What needs to be done
Please output exactly the part of the records below that opens with the line containing "9. magnesium silicon" and closes with the line containing "10. Br6KMgY in", both lines included, and nothing else.

Start of Block

1. CuAlSn2P4 in Pc, (010) surface, from the bulk band edges: ML-HSE ionization potential 5.33 eV
2. Al3CdSb5 in P2221, (170) surface plane, from the bulk band edges: ML-r2SCAN+rVV10 ionization potential 4.89 eV
3. calcium borohydride diammoniate in Pbcn, (130) surface plane, from the bulk band edges: ML-r2SCAN+rVV10 ionization potential 7.10 eV
4. N2Te3 in Pbcn, (100) surface, from the bulk band edges: ML-HSE ionization potential 5.02 eV
5. Cs4F10Mg3 in Cmce, (010) surface plane, from the bulk band edges: ML-r²SCAN ionization potential 6.52 eV
6. Ca3Ta2O8 in C2/c, (10-1) surface, from the bulk band edges: ML-HSE ionization potential 7.12 eV
7. AgNi2Se4V in P-42m, (111) surface plane, from the bulk band edges: ML-HSE ionization potential 5.84 eV
8. LaBS3 in Cmmm, (010) surface, from the bulk band edges: ML-HSE ionization potential 6.56 eV
9. magnesium silicon arsenide in P-42c, (116) surface plane, from the bulk band edges: ML-r2SCAN+rVV10 ionization potential 5.20 eV
10. Br6KMgY in P-31c, (0001) surface plane, from the bulk band edges: ML-r2SCAN+rVV10 ionization potential 6.55 eV
11. CuTa3O8 in P2221, (110) surface, from the bulk band edges: ML-HSE ionization potential 6.96 eV
12. CuPS in Pnma, (011) surface plane, from the bulk band edges: ML-HSE ionization potential 5.41 eV
13. O5Rb4Sc2 in C2/c, (010) surface plane, from the bulk band edges: ML-r2SCAN+U ionization potential 3.16 eV
14. BaF7Ta in P21/m, (10-1) surface plane, from the bulk band edges: ML-HSE ionization potential 10.90 eV
15. Ca2S4Sn in P-4, (110) surface plane, from the bulk band edges: ML-r2SCAN+rVV10 ionization potential 6.07 eV
16. SrAl2SiO3P2 in P212121, (001) surface, from the bulk band edges: ML-r²SCAN ionization potential 4.73 eV
17. As4O12Si3 in I-43d, (110) surface plane, from the bulk band edges: ML-r²SCAN ionization potential 7.37 eV
18. Ca3Fe3N5 in P-1, (01-2) surface plane, from the bulk band edges: ML-r²SCAN ionization potential 3.24 eV
19. Ag2F6Th in P321, (10-11) surface plane, from the bulk band edges: ML-HSE ionization potential 7.97 eV
20. cesium copper trichloride in C2221, (011) surface plane, from the bulk band edges: ML-r2SCAN+rVV10 ionization potential 6.53 eV
21. HgC12N2H10Br2 in P-1, (10-3) surface, from the bulk band edges: ML-r2SCAN+rVV10 ionization potential 6.30 eV
22. CsSr2PaO5 in P321, (10-10) surface, from the bulk band edges: ML-r²SCAN ionization potential 3.66 eV
23. Ca3Fe2K2O9Si in I4/mmm, (105) surface plane, from the bulk band edges: ML-HSE ionization potential 4.71 eV
24. thallium hafnium chloride in Fm-3m, (100) surface plane, from the bulk band edges: ML-r2SCAN+rVV10 ionization potential 7.18 eV
25. cobalt gallate in Fd-3m, (100) surface plane, from the bulk band edges: ML-r2SCAN+U ionization potential 6.00 eV
26. Cu2InLaO5 in C2221, (001) surface plane, from the bulk band edges: ML-r²SCAN ionization potential 4.35 eV
27. Rb2S4SnU in P2/m, (001) surface plane, from the bulk band edges: ML-r2SCAN+rVV10 ionization potential 2.07 eV
28. EuRbSb in P4/nmm, (001) surface plane, from the bulk band edges: ML-HSE ionization potential 2.39 eV
29. Li3NpPb2S6 in C2/m, (101) surface plane, from the bulk band edges: ML-HSE ionization potential 5.46 eV
30. FFeS in C2/m, (110) surface plane, from the bulk band edges: ML-r²SCAN ionization potential 6.41 eV
31. AgBaFTe in P4/nmm, (102) surface plane, from the bulk band edges: ML-r²SCAN ionization potential 4.08 eV
32. N6SrTi2Zr2 in I4/mmm, (001) surface plane, from the bulk band edges: ML-HSE ionization potential 2.79 eV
| formula | symmetry | method | remark | result |
|---|---|---|---|---|
| Tl4Mo2PS2O15 | #19 | ML-r2SCAN+U | - | shear modulus 14.8 GPa |
| (SiO2)0.895(Al2O3)0.066(La2O3)0.039 glass | - | ML-r2SCAN meta-GGA | a learned potential made the glass | formation energy per atom (ΔE_f) -2.99 eV per atom |
| Pd2MnGe (1 0 0) surface | #225 | ML-DFT-LDA | - | work function 4.73 eV |
| BaTaCu2As3 | #5 | ML-r2SCAN meta-GGA | - | isotope-pure κ_ph at room temperature, averaged over directions (BTE, r2SCAN) 1.57 W/(m·K) |
| a-Hf0.9N0.1O1.95 on Si | - | ML-r2SCAN with hybrid band edges | a learned potential made the glass; this method failed a lab check | conduction band discontinuity ΔE_c (positive if higher in the insulator) 1.39 eV |
| YAgTe2Br8 | #82 | ML-r2SCAN meta-GGA | - | m_e* 1.84 mₑ |
| Ca3Ni gate electrode on a-HfSiO4 | - | ML-r2SCAN meta-GGA | a learned potential made the glass; this method failed a lab check | eWF 3.67 eV |
| SrMgNi | #187 | ML-r2SCAN meta-GGA | - | predicted band gap 0.00 eV |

Approximate values from a learned model for materials that may not exist:

1. Cs2BaNb4O12 (space group P4/mmm): ML-r2SCAN electron density of states mass 1.20 m_e
2. ordered MgSn0.5Ge0.5P2 (space group I-4), Li-for-Mg substitution (Li_Mg), at the chemical potential limit most favorable to the defect: ML-r2SCAN with HSE06 band edges (remark: further charges may be stable) formation energy with Fermi level at valence band top (charge +1) 1.78 eV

End of Block

Answer to this exercise
9. magnesium silicon arsenide in P-42c, (116) surface plane, from the bulk band edges: ML-r2SCAN+rVV10 ionization potential 5.20 eV
10. Br6KMgY in P-31c, (0001) surface plane, from the bulk band edges: ML-r2SCAN+rVV10 ionization potential 6.55 eV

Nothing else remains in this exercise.